*WHAT THE TASK REQUIRES*
Only the first line of the listing and the lines after it, up to and including the one containing "Calculations on CrNb4V2SiO20", should be retyped exactly.

*SUPPLIED DATA*
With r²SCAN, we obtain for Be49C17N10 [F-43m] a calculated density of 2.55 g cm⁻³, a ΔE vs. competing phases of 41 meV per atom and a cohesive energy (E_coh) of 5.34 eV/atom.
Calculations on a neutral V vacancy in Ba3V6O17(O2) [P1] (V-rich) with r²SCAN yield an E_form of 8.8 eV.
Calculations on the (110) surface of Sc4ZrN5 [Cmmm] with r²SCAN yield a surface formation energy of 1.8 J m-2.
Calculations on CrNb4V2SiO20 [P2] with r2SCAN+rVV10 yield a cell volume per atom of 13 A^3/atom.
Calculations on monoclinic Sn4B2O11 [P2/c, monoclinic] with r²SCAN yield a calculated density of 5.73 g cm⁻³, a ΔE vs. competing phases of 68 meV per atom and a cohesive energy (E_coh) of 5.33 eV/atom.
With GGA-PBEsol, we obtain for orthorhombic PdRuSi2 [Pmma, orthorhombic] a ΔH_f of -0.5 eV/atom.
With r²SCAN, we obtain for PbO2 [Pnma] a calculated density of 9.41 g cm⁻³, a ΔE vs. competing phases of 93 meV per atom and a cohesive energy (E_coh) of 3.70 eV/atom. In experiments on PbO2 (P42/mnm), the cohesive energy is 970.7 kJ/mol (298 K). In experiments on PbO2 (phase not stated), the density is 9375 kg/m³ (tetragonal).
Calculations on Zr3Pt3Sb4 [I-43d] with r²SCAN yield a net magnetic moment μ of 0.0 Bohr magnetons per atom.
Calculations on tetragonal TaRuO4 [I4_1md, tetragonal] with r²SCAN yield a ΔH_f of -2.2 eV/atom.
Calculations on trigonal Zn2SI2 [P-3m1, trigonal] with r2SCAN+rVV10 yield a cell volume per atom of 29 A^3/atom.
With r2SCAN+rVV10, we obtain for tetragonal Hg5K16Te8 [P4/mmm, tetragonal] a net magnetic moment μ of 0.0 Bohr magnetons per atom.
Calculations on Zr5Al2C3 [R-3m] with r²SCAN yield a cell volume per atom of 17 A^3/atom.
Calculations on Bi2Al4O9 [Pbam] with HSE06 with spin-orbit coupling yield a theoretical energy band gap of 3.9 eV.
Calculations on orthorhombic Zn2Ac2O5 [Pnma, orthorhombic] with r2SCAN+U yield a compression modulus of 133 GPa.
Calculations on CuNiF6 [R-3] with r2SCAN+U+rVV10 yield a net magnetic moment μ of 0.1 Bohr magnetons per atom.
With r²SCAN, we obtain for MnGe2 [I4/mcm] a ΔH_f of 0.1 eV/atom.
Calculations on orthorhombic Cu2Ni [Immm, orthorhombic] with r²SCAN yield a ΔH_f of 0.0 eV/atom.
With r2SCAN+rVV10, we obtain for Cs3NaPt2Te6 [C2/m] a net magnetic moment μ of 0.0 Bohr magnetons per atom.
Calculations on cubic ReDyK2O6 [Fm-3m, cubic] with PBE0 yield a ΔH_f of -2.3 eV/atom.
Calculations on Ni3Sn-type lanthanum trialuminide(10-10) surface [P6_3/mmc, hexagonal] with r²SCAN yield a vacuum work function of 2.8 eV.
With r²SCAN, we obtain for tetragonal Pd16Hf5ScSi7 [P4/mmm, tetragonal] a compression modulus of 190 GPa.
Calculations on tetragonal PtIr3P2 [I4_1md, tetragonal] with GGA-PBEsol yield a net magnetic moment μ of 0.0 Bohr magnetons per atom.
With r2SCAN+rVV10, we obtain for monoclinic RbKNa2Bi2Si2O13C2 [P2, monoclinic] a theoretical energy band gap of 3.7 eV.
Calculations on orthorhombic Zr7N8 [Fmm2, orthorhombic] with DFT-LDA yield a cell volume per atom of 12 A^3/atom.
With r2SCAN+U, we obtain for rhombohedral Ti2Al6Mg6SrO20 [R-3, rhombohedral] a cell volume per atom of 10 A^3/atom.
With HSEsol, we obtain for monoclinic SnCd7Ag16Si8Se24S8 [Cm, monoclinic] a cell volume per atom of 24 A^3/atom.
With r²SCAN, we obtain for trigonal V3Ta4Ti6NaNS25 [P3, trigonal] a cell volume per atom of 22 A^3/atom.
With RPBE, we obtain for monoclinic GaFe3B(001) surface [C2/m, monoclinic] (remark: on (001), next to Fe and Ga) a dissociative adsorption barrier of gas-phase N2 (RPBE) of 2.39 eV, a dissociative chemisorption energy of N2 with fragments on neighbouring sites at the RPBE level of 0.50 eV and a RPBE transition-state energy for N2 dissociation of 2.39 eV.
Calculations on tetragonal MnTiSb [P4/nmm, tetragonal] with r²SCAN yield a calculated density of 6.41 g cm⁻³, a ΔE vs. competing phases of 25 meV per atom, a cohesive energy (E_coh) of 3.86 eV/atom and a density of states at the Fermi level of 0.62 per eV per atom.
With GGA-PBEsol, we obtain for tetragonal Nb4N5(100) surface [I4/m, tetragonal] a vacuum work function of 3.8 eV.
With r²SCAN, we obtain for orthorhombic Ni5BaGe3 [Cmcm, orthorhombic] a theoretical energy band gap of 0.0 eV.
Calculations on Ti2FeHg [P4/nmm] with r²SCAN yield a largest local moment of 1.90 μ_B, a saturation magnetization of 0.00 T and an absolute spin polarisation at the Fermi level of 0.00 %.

*TASK ANSWER*
With r²SCAN, we obtain for Be49C17N10 [F-43m] a calculated density of 2.55 g cm⁻³, a ΔE vs. competing phases of 41 meV per atom and a cohesive energy (E_coh) of 5.34 eV/atom.
Calculations on a neutral V vacancy in Ba3V6O17(O2) [P1] (V-rich) with r²SCAN yield an E_form of 8.8 eV.
Calculations on the (110) surface of Sc4ZrN5 [Cmmm] with r²SCAN yield a surface formation energy of 1.8 J m-2.
Calculations on CrNb4V2SiO20 [P2] with r2SCAN+rVV10 yield a cell volume per atom of 13 A^3/atom.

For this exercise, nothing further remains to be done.